> Exercise:
Return, exactly as written, every line from the first line of the data below through the line that contains "A: The volume is 16.1 Å³/atom.".

Stored items
· · · · ·

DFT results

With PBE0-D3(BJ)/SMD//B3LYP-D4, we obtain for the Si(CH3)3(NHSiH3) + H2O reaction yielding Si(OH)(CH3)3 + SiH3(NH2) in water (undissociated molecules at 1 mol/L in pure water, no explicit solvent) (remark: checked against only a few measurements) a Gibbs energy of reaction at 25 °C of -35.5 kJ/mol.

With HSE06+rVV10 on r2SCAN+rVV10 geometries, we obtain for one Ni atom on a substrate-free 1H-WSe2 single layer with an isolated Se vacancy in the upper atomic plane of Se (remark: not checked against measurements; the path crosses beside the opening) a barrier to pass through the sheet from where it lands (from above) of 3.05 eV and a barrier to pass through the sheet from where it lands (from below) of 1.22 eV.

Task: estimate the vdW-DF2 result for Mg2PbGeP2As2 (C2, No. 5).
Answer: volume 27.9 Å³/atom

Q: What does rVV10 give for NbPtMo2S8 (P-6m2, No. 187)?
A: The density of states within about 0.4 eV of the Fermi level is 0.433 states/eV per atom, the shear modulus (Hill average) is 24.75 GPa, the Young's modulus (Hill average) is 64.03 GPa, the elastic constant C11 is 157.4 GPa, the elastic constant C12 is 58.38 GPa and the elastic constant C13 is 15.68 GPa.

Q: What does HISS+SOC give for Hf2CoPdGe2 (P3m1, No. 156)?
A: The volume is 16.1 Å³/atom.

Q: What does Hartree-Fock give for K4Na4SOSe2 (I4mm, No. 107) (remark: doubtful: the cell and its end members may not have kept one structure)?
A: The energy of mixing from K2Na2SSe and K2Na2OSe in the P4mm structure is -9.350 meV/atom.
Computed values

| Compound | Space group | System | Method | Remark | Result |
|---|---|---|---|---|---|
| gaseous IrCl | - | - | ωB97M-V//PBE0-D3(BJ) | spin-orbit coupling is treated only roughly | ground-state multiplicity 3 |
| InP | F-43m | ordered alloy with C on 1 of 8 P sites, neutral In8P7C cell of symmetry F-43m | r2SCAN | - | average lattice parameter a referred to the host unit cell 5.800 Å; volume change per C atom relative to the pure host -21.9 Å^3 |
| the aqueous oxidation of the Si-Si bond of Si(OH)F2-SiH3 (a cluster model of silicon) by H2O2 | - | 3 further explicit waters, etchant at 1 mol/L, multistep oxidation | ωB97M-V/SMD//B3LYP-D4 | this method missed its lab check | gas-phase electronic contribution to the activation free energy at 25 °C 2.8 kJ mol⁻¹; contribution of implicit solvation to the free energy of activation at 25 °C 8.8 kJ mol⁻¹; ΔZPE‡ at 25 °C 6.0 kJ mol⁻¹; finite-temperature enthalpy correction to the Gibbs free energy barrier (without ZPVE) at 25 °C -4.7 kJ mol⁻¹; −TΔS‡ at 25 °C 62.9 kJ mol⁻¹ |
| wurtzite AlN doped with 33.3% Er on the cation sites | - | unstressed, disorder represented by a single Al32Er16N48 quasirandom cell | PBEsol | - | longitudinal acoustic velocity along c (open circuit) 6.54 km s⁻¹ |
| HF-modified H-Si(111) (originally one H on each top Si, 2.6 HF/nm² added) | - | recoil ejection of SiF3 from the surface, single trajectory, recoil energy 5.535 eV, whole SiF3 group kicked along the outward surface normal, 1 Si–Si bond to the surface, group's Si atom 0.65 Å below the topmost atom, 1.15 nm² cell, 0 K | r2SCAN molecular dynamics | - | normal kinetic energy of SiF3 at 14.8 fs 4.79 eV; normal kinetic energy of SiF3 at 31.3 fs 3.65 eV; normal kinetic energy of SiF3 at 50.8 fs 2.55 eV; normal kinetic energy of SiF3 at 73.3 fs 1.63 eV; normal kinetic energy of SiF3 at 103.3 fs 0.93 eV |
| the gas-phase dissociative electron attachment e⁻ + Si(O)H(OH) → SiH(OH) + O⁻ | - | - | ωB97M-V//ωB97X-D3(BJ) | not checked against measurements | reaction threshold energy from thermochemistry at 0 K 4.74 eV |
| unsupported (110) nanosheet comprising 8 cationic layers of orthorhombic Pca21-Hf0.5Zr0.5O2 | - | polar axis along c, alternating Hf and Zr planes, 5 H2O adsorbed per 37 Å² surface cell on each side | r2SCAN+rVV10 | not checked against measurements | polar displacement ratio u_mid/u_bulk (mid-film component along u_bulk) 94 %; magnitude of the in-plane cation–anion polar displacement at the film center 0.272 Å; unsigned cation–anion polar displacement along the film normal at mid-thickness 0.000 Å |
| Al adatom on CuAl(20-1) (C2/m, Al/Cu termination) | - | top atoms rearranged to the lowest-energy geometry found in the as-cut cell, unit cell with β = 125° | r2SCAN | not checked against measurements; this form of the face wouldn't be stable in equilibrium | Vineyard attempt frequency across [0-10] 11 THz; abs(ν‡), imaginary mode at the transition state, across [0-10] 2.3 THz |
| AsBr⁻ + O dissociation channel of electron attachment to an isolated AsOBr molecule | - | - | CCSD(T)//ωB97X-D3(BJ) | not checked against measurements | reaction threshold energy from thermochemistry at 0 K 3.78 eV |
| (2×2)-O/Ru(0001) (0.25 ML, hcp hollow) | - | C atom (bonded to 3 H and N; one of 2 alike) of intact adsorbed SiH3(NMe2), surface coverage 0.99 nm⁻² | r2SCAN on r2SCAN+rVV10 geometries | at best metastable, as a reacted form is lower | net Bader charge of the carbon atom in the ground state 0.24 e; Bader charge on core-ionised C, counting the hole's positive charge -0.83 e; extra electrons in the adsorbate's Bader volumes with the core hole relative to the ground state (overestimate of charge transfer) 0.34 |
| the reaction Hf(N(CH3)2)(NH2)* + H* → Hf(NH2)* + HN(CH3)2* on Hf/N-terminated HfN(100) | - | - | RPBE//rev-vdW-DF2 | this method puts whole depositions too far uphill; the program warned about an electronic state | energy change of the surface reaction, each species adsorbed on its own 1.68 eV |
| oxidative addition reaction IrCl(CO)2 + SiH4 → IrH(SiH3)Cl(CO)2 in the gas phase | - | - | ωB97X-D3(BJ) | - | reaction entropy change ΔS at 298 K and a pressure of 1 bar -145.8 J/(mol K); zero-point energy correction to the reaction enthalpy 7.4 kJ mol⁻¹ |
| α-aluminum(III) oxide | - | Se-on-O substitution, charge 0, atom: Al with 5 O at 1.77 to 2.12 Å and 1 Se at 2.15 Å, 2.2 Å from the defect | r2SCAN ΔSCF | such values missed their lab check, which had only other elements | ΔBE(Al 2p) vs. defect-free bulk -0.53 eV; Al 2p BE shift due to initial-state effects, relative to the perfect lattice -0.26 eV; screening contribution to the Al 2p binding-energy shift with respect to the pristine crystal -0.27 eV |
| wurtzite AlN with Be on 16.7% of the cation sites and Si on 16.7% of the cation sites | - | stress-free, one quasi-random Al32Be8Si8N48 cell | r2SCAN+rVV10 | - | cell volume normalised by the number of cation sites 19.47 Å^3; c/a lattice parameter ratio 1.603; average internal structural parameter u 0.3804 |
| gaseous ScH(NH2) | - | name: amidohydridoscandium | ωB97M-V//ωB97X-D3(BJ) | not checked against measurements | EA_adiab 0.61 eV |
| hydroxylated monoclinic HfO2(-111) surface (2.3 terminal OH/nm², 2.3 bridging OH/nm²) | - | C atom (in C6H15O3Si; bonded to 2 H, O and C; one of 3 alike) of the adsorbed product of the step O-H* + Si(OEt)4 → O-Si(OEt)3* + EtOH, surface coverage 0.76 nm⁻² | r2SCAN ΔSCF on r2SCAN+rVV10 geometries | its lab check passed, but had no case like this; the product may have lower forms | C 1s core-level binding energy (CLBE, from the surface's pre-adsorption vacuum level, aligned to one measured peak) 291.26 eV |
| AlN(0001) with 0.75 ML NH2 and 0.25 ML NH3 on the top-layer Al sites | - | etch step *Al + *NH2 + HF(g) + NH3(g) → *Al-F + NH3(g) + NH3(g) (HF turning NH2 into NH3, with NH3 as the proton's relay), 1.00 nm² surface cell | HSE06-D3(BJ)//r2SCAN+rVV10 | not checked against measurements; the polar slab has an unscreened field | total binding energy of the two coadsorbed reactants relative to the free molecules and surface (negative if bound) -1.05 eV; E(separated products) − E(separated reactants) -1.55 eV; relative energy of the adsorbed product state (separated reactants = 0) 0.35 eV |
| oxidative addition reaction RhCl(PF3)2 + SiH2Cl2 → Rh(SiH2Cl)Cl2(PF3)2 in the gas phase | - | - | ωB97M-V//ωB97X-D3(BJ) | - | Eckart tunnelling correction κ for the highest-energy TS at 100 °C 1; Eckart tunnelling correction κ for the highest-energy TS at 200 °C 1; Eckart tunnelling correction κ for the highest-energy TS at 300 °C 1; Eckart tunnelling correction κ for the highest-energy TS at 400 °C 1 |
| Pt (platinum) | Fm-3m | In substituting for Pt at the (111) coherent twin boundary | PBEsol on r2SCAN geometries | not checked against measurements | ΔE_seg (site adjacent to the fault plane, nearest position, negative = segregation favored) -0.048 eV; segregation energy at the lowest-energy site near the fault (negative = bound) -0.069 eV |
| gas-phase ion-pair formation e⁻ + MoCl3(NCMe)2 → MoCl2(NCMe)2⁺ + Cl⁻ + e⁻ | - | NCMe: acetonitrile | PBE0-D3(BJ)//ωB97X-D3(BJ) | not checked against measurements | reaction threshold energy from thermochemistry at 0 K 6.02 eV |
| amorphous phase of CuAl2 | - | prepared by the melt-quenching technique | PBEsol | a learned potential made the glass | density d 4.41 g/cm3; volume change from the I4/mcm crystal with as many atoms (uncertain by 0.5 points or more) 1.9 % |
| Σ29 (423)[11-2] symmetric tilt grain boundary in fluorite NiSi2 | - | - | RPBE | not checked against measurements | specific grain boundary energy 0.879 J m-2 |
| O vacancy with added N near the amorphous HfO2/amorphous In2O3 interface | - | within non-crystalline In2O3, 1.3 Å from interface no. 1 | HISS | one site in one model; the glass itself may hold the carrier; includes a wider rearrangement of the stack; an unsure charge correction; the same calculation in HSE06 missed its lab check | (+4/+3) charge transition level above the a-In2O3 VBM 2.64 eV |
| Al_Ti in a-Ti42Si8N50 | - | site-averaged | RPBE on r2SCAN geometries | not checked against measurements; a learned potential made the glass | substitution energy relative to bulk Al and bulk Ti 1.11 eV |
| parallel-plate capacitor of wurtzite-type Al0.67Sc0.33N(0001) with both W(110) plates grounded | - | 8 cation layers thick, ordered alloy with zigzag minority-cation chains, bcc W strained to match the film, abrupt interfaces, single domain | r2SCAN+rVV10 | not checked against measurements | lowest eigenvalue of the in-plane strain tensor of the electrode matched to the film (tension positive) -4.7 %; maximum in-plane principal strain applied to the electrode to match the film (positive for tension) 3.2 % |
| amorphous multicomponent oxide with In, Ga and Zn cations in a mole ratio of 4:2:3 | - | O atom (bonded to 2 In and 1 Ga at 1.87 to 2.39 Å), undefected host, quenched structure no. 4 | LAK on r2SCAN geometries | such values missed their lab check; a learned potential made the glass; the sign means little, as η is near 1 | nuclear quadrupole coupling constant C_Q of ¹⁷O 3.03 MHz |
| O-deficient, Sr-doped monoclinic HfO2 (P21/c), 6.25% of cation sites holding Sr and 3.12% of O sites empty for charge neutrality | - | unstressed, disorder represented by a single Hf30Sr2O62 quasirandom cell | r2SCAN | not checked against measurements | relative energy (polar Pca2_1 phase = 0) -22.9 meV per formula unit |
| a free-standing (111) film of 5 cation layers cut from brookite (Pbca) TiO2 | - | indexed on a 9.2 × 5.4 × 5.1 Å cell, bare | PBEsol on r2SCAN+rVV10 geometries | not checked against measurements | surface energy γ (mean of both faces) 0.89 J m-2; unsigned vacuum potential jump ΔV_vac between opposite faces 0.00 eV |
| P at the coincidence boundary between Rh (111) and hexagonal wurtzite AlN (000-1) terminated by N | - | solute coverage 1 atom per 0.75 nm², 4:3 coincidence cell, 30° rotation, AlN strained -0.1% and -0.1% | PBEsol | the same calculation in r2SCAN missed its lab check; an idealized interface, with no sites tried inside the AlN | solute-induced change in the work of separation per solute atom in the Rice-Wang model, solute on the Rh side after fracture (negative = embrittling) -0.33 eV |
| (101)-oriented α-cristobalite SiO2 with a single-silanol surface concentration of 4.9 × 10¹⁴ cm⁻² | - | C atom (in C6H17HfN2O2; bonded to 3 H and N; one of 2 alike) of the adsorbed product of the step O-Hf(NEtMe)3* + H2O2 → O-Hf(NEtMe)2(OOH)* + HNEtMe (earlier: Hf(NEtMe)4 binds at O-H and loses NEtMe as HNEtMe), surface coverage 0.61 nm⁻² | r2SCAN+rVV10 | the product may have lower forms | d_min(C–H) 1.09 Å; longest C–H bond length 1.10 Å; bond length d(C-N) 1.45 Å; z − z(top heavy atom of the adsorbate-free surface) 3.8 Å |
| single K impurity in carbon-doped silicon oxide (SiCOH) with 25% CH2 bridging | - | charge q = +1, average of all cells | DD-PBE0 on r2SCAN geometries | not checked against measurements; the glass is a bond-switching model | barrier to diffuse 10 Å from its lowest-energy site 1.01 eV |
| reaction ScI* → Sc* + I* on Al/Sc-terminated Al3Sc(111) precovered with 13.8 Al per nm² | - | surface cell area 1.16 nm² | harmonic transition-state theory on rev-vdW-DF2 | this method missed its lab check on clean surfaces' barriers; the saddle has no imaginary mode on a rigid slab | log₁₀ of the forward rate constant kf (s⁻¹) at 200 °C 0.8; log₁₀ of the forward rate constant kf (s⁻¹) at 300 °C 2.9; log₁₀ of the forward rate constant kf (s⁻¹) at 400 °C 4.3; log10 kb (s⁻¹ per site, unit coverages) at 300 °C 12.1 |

· · · · ·

> Reply to the exercise:
DFT results

With PBE0-D3(BJ)/SMD//B3LYP-D4, we obtain for the Si(CH3)3(NHSiH3) + H2O reaction yielding Si(OH)(CH3)3 + SiH3(NH2) in water (undissociated molecules at 1 mol/L in pure water, no explicit solvent) (remark: checked against only a few measurements) a Gibbs energy of reaction at 25 °C of -35.5 kJ/mol.

With HSE06+rVV10 on r2SCAN+rVV10 geometries, we obtain for one Ni atom on a substrate-free 1H-WSe2 single layer with an isolated Se vacancy in the upper atomic plane of Se (remark: not checked against measurements; the path crosses beside the opening) a barrier to pass through the sheet from where it lands (from above) of 3.05 eV and a barrier to pass through the sheet from where it lands (from below) of 1.22 eV.

Task: estimate the vdW-DF2 result for Mg2PbGeP2As2 (C2, No. 5).
Answer: volume 27.9 Å³/atom

Q: What does rVV10 give for NbPtMo2S8 (P-6m2, No. 187)?
A: The density of states within about 0.4 eV of the Fermi level is 0.433 states/eV per atom, the shear modulus (Hill average) is 24.75 GPa, the Young's modulus (Hill average) is 64.03 GPa, the elastic constant C11 is 157.4 GPa, the elastic constant C12 is 58.38 GPa and the elastic constant C13 is 15.68 GPa.

Q: What does HISS+SOC give for Hf2CoPdGe2 (P3m1, No. 156)?
A: The volume is 16.1 Å³/atom.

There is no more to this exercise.